* **INSTRUCTIONS FOR THE TASK**
Search the data below for the word "³⁰Si" and copy each line that holds it.

* **RECORD EXTRACTS**

=== Section Start ===

{"formula": "Ge", "case": "Si–H defect pair (Si_{Ge}–H_{i}), at the measured lattice, charge -1, C3v symmetry, local vibrational mode: the 2nd highest of 3, a bend or wag of H across its bond to Si, 2-fold degenerate", "xc": "r2SCAN", "remark": "the cell may be too small", "harmonic wavenumber [cm-1]": 819, "harmonic wavenumber (64-site cell, one k-point) [cm-1]": 835, "harmonic wavenumber (D in place of the defect's H) [cm-1]": 585}
{"formula": "α-quartz SiO2", "case": "interstitial Si, charge +2, C1 symmetry, local vibrational mode: the 2nd highest of 3 found about its light atoms, mostly of atoms other than the defect's Si, in a phonon gap", "xc": "r2SCAN", "remark": "its lab check passed, but had no case like this; further local modes may be missing", "harmonic wavenumber [cm-1]": 1014, "harmonic wavenumber (³⁰Si in place of ²⁸Si at the defect's Si) [cm-1]": 1012}
{"formula": "hydroxylated α-Al2O3(1-102) slab bearing 4.1 terminal and 4.1 bridged OH per square nanometer of surface", "case": "band of the O-H stretch of hydrogen-bonded OH bonded to three Al (5 modes per cell), 1.2 nm² cell", "xc": "rev-vdW-DF2", "remark": "such values missed their lab check in r2SCAN+rVV10", "harmonic wavenumber (intensity-weighted mean) [cm-1]": 2675}
{"formula": "diamond cubic Si", "sg": "Fd-3m", "case": "C on Si's site next to interstitial N, charge +1, Cs symmetry, local vibrational mode: the highest of 5, mainly a stretch of Si-N", "xc": "r2SCAN", "harmonic wavenumber [cm-1]": 894, "harmonic wavenumber (64-site cell, one k-point) [cm-1]": 889, "harmonic wavenumber (¹⁵N in place of ¹⁴N at the defect's N) [cm-1]": 873, "harmonic wavenumber (³⁰Si in place of ²⁸Si at a Si 1.69 Å from the defect's N) [cm-1]": 885}
{"formula": "(0001) surface of β-Si3N4 bearing 6.0 NH2 and 6.0 NH per square nanometer", "case": "band of the antisymmetric N-H stretch of weakly hydrogen-bonded NH2 bonded to Si (7 modes per cell) at the reacting site before the step N-H* + MoF6 → N-MoF5* + HF, 1.5 nm² cell", "xc": "r2SCAN+rVV10", "remark": "such values missed their lab check in r2SCAN+rVV10", "harmonic wavenumber (intensity-weighted mean) [cm-1]": 3600, "harmonic wavenumber with D in place of H [cm-1]": 2654}
{"formula": "gaseous WFCl", "case": "name: chlorofluorotungsten", "xc": "ωB97X-D3(BJ)", "remark": "a ground state's spin is unsure", "harmonic wavenumber (mode 1 of 4 in ascending order) [cm-1]": 40, "harmonic wavenumber (mode 2 of 4 in ascending order) [cm-1]": 46, "harmonic wavenumber (mode 3 of 4 in ascending order) [cm-1]": 433, "harmonic wavenumber (mode 4 of 4 in ascending order) [cm-1]": 705}
{"formula": "4H-SiC", "sg": "No. 186", "case": "Mg–C defect pair (Mg_{Si}–C_{i}), 4H polytype, charge -2, Cs symmetry, local vibrational mode: the 3rd highest of 3, in a phonon gap", "xc": "PBEsol at r2SCAN's lattice", "remark": "its lab check passed, but had no case like this", "harmonic wavenumber [cm-1]": 649}
{"formula": "AlN", "case": "C in an interstitial position, charge +2, C3v symmetry, local vibrational mode: the only one, mainly a stretch of N-C", "xc": "PBEsol at r2SCAN's lattice", "harmonic wavenumber [cm-1]": 1954}
{"formula": "Si0.5Ge0.5(100)-(2×1), with one H on each dimer atom", "case": "band of the symmetric C-H stretch of CH3 bonded to N (6 modes per cell) at the reacting site after the step Si-H* + Hf(NMe2)4 → Si-Hf(NMe2)3* + HNMe2, 1.2 nm² cell", "xc": "rev-vdW-DF2", "remark": "one random arrangement of the alloy; the product may have lower forms", "harmonic wavenumber (intensity-weighted mean) [cm-1]": 2860}
{"formula": "monoclinic HfO2", "case": "N–H defect pair (N_{O}–H_{i}), charge 0, at a 3-fold site of O, C1 symmetry, local vibrational mode: the highest of 2, mainly a stretch of N-H", "xc": "RPBE at r2SCAN's lattice", "harmonic wavenumber [cm-1]": 3346}
{"formula": "wurtzite BeO", "sg": "No. 186", "case": "B–H defect pair (B_{Be}–H_{i}), charge -2, C1 symmetry, local vibrational mode: the highest of 3, mainly a stretch of B-H", "xc": "HSE06 at r2SCAN's lattice", "harmonic wavenumber [cm-1]": 3003}
{"formula": "gaseous TiCl2I⁺", "case": "singlet, cation of: dichloroiodotitanium", "xc": "ωB97X-D3(BJ)", "harmonic wavenumber (mode 1 of 6 in ascending order) [cm-1]": 88, "harmonic wavenumber (mode 2 of 6 in ascending order) [cm-1]": 103, "harmonic wavenumber (mode 3 of 6 in ascending order) [cm-1]": 120, "harmonic wavenumber (mode 4 of 6 in ascending order) [cm-1]": 353, "harmonic wavenumber (mode 5 of 6 in ascending order) [cm-1]": 532, "harmonic wavenumber (mode 6 of 6 in ascending order) [cm-1]": 582}
{"formula": "bixbyite In2O3", "case": "Al–C defect pair (Al_{In}–C_{O}), charge +2, C1 symmetry, local vibrational mode: the 3rd highest of 7", "xc": "HSE06 at r2SCAN's lattice", "remark": "its lab check passed, but had no case like this; the structure may be metastable in r2SCAN", "harmonic wavenumber [cm-1]": 824}
{"formula": "bare Ru(0001)", "case": "band of the O-C stretch of CH3 bonded to O (mixed with the skeletal bend at Ru bonded to O and 9 Ru; one mode per cell) at the reacting site before the step OMe* + H* → MeOH (earlier: MeOH dissociates at a bond to H), 1.0 nm² cell", "xc": "rev-vdW-DF2", "remark": "such values missed their lab check in r2SCAN+rVV10", "harmonic wavenumber [cm-1]": 975}
{"formula": "InGaZnO4", "sg": "No. 10", "case": "Si–O defect pair (Si_{Ga}–O_{i}), Ga and Zn ordered in rows, charge -1, C1 symmetry, local vibrational mode: the 3rd highest of 4", "xc": "PBEsol at r2SCAN's lattice", "remark": "its lab check passed, but had no case like this", "harmonic wavenumber [cm-1]": 768}
{"formula": "hydroxylated β-Ga2O3(010) surface with 5.8 terminal and 5.8 bridging OH groups per nm²", "case": "band of the bend of OH bonded to two Ga (the 2nd highest in wavenumber of 6 such; 4 modes per cell), 1.4 nm² cell", "xc": "r2SCAN+rVV10", "remark": "such values missed their lab check in r2SCAN+rVV10; noisy force constants", "harmonic wavenumber (intensity-weighted mean) [cm-1]": 1166, "harmonic wavenumber with D in place of H [cm-1]": 867}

=== Section End ===

* **RESULT**
{"formula": "α-quartz SiO2", "case": "interstitial Si, charge +2, C1 symmetry, local vibrational mode: the 2nd highest of 3 found about its light atoms, mostly of atoms other than the defect's Si, in a phonon gap", "xc": "r2SCAN", "remark": "its lab check passed, but had no case like this; further local modes may be missing", "harmonic wavenumber [cm-1]": 1014, "harmonic wavenumber (³⁰Si in place of ²⁸Si at the defect's Si) [cm-1]": 1012}
{"formula": "diamond cubic Si", "sg": "Fd-3m", "case": "C on Si's site next to interstitial N, charge +1, Cs symmetry, local vibrational mode: the highest of 5, mainly a stretch of Si-N", "xc": "r2SCAN", "harmonic wavenumber [cm-1]": 894, "harmonic wavenumber (64-site cell, one k-point) [cm-1]": 889, "harmonic wavenumber (¹⁵N in place of ¹⁴N at the defect's N) [cm-1]": 873, "harmonic wavenumber (³⁰Si in place of ²⁸Si at a Si 1.69 Å from the defect's N) [cm-1]": 885}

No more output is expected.